What you need to do
Give the line with "Na3Eu2BiS6; C2/m, monoclinic; DFT-PBEsol; 42" again, along with every line below it to the end of the records, word for word.

BEGIN Excerpted records

DFT results

compound; symmetry; theory; bulk modulus B_0 [GPa]
PdCu2Sn4; R-3m, rhombohedral; DFT-HSE06; 81
SrHg2O3; Immm, orthorhombic; MACE-MPA-0 (machine-learned potential); 86
Na3Eu2BiS6; C2/m, monoclinic; DFT-PBEsol; 42
Zr3ZnAl2; P4/mmm, tetragonal; DFT-PBEsol; 110
Ca2PdCuP2; P-6m2, hexagonal; DFT-PBEsol; 85
KNaMg2As2; P4mm, tetragonal; PET-OMat-S (machine-learned potential); 27
Sn3PtO8; Immm, orthorhombic; DFT-r2SCAN; 219
ScRhNiLi; F-43m; DFT-HSE06; 111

END Excerpted records

Exercise result
Na3Eu2BiS6; C2/m, monoclinic; DFT-PBEsol; 42
Zr3ZnAl2; P4/mmm, tetragonal; DFT-PBEsol; 110
Ca2PdCuP2; P-6m2, hexagonal; DFT-PBEsol; 85
KNaMg2As2; P4mm, tetragonal; PET-OMat-S (machine-learned potential); 27
Sn3PtO8; Immm, orthorhombic; DFT-r2SCAN; 219
ScRhNiLi; F-43m; DFT-HSE06; 111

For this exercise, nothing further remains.